→ **TASK INSTRUCTIONS**:
Look through the listing below and write out exactly the lines from the line with "ML-r²SCAN+rVV10 run on Ti(0001)" to the line with "ML-r2SCAN run on lanthanum", both included, and no others.

→ **EXERCISE DATA**:
# Values estimated by a neural network for known or invented materials

ML-HSE06 run on C16H16Se2 (P2_1/c) finished: electronic permittivity = 3.2
ML-r²SCAN+rVV10 run on Br2BiSb (I-42d), (001) facet finished: ionization potential = 5.4 eV
ML-r²SCAN+U run on Ca2CrTaO6 (P2_1/m), for T = 300 K finished: isotopically pure lattice thermal conductivity = 6 W/(m K)
ML-r2SCAN run on Rh8CO3S3 (R-3m) finished: predicted band gap = 0.0 eV
ML-HSE06 + SOC run on GaAs0.3125Sb0.6875/Ge on Si0.71875Ge0.28125(001) (remark: this method failed a lab check) finished: electron barrier from the first layer into the second = 0.0 eV
ML-r²SCAN+rVV10 run on Ti(0001) on ZrO2(−111) (baddeleyite structure) (remark: this method failed a lab check) finished: work of separation = 2.7 J/m²
ML-r2SCAN run on lanthanum stannate (La2Sn2O7) (P-1) finished: electronic permittivity by r2SCAN = 3.9
ML-r²SCAN+rVV10 run on rutile IrO2(100)/orthorhombic SrNbO3(100) interface (remark: this method failed a lab check) finished: work of separation = 4.1 J/m²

→ **TASK RESPONSE**:
ML-r²SCAN+rVV10 run on Ti(0001) on ZrO2(−111) (baddeleyite structure) (remark: this method failed a lab check) finished: work of separation = 2.7 J/m²
ML-r2SCAN run on lanthanum stannate (La2Sn2O7) (P-1) finished: electronic permittivity by r2SCAN = 3.9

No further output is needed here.